Copy out exactly the lines from the one containing "ML-r²SCAN+rVV10 predicts that Cs$_2$HgBe$_2$Te$_4$" to the end of the records below, both included, and nothing else.

*** MATERIAL FOR THE TASK Section Begins ***

Surrogate-model predictions for materials that may not exist (not first-principles results):

ML-r²SCAN+rVV10 predicts that Cs$_2$HgBe$_2$Te$_4$ (Ibam) has a predicted electronic band gap of 1.72 eV.
ML-r²SCAN+rVV10 predicts that Ge$_{16}$H$_{12}$N$_2$O$_5$Sr (C2/c) has a predicted electronic band gap of 1.68 eV.
ML-r²SCAN predicts that Y$_6$CoIn$_2$ (Imm2) has a predicted electronic band gap of 0.00 eV.
ML-PBEsol gives YHg$_2$ (P$\bar{6}$2m) a predicted electronic band gap of 0.00 eV.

*** MATERIAL FOR THE TASK Section Ends ***

• _FINAL ANSWER_
ML-r²SCAN+rVV10 predicts that Cs$_2$HgBe$_2$Te$_4$ (Ibam) has a predicted electronic band gap of 1.72 eV.
ML-r²SCAN+rVV10 predicts that Ge$_{16}$H$_{12}$N$_2$O$_5$Sr (C2/c) has a predicted electronic band gap of 1.68 eV.
ML-r²SCAN predicts that Y$_6$CoIn$_2$ (Imm2) has a predicted electronic band gap of 0.00 eV.
ML-PBEsol gives YHg$_2$ (P$\bar{6}$2m) a predicted electronic band gap of 0.00 eV.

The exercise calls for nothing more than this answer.